## ACTIVITY
Below are some records; copy each line in them that contains "HISS".

+ + + +

1. polar orthorhombic (Pca21) ZrO2 with Sc on 6.25% of the cation sites and compensating vacancies on 1.56% of the O sites, (001) film at -1% biaxial strain, one quasi-random Zr30Sc2O63 cell: PBEsol (remark: not checked against measurements) cell parameter a 5.194 Å, unit-cell edge b 4.999 Å, c-axis lattice constant 5.115 Å
2. Cu (Fm-3m), Si migration by the vacancy mechanism, on Cu's site, paired with a vacancy of Cu: RPBE on r2SCAN geometries (remark: not checked against measurements) 3D migration barrier 0.64 eV, highest saddle-point energy for solute jumps, relative to the most stable solute–vacancy pair 0.64 eV, solute–vacancy binding enthalpy at 0 K (positive when the pair is bound) 0.11 eV
3. one N atom replacing one O atom in amorphous In-Zn oxide (In:Zn atomic ratio 1:2), substituting for O that had Zn neighbors at 1.92, 1.99 and 2.08 Å and one In at 2.10 Å, Fermi energy at the conduction band edge, with respect to ½N2 and ½O2: HISS (remark: a learned potential made the glass; not checked against measurements, and a related check on crystals missed; one site in one model) energy of formation for charge state +1 5.18 eV, energy of formation for charge state -1 3.64 eV
4. abstraction reaction GeCl2 + SiH3 → GeCl + SiH3Cl in the gas phase: transition-state theory with Eckart tunneling on CCSD(T)//ωB97X-D3(BJ) (remark: this method's rates of abstraction were about tenfold off measurements; overstated, as the saddle lies below the reactants; its basis overbinds saddles with such heavy atoms, so the barrier is probably too low) log10 of the bimolecular rate constant in cm³/(molecule·s) at 100 °C (high-pressure limit) -9.9, log10 of the bimolecular rate constant in cm³/(molecule·s) at 200 °C (high-pressure limit) -10.6, log10 of the bimolecular rate constant in cm³/(molecule·s) at 300 °C (high-pressure limit) -11.0, log10 of the bimolecular rate constant in cm³/(molecule·s) at 400 °C (high-pressure limit) -11.3
5. the reaction RuF4* → RuF3* + F* on Ru(0001): RPBE//rev-vdW-DF2 (remark: this method puts whole depositions too far uphill) energy of reaction with all species adsorbed separately -0.64 eV
6. thermal ALD of Mo on Mo(110) from MoH2(EtCp)2, then O2, then H2, doses: 10 Pa for 2 s then 100 Pa for 10 s then 100 Pa for 10 s, with 5 s purges: a mean-field microkinetic model on r2SCAN+rVV10//rev-vdW-DF2 (worse than guessing on published processes) (remark: this model missed its lab check; the precursor already loosens a ligand as it lands; the model has no sink for the precursor's carbon, so any that stays limits growth; saturation is unsure, as dense layers rebuild the surface; self-limited growth, with solid MoO2 favoured) net per-cycle Mo growth at 300 °C 1.5 atoms/nm², net per-cycle Mo growth at 400 °C 1.6 atoms/nm²
7. hydrogen-occupied oxygen vacancy (one H) in a-In-Ga-Zn-O, metal atomic ratio In:Ga:Zn = 5:1:6, averaged across sites: HISS (remark: a learned potential made the glass; not checked against measurements) ΔE per H for filling the vacancy from H2(g), q = 0 (empty) → +1 (filled), EF = E_CBM (negative = favorable) -0.35 eV, ΔE per H for filling the vacancy from H2(g), q = +2 (empty) → +1 (filled), EF = E_CBM (negative = favorable) -0.67 eV
8. LaF3(0001), reaction La* + 3 F* + 2 CH3OH(g) → La vacancy + LaF(OCH3)2(g) + 2 HF(g) at a top La atom (originally bonded to 9 F), A = 1.33 nm² per surface cell: HSE06-D3(BJ)//r2SCAN+rVV10 (remark: r2SCAN+rVV10 missed its lab check on which materials etch) overall reaction energy per atom removed 7.09 eV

Computed values

Task: estimate the r²SCAN result for NiS (nickel(II) sulfide) [#164].
Answer: DOS within ~0.4 eV of E<sub>F</sub> 0.701 states/eV per atom

Q: What does r²SCAN give for VCo2Sn [Fm-3m]?
A: The DOS within ~0.4 eV of E<sub>F</sub> is 0.631 states/eV per atom, the spin polarisation of the electronic states near the Fermi level is 96.22 % and the maximum atom-resolved spin moment is 1.191 μB.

With DFT (r2SCAN), we obtain for Ag2CuRhF6 (space group P21/c) a rhodium electric field gradient (Vzz) of -0.90 ×10²¹ V/m² and an electric field gradient asymmetry η at the rhodium nucleus of 0.49.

+ + + +

## RESULT OF THE TASK
3. one N atom replacing one O atom in amorphous In-Zn oxide (In:Zn atomic ratio 1:2), substituting for O that had Zn neighbors at 1.92, 1.99 and 2.08 Å and one In at 2.10 Å, Fermi energy at the conduction band edge, with respect to ½N2 and ½O2: HISS (remark: a learned potential made the glass; not checked against measurements, and a related check on crystals missed; one site in one model) energy of formation for charge state +1 5.18 eV, energy of formation for charge state -1 3.64 eV
7. hydrogen-occupied oxygen vacancy (one H) in a-In-Ga-Zn-O, metal atomic ratio In:Ga:Zn = 5:1:6, averaged across sites: HISS (remark: a learned potential made the glass; not checked against measurements) ΔE per H for filling the vacancy from H2(g), q = 0 (empty) → +1 (filled), EF = E_CBM (negative = favorable) -0.35 eV, ΔE per H for filling the vacancy from H2(g), q = +2 (empty) → +1 (filled), EF = E_CBM (negative = favorable) -0.67 eV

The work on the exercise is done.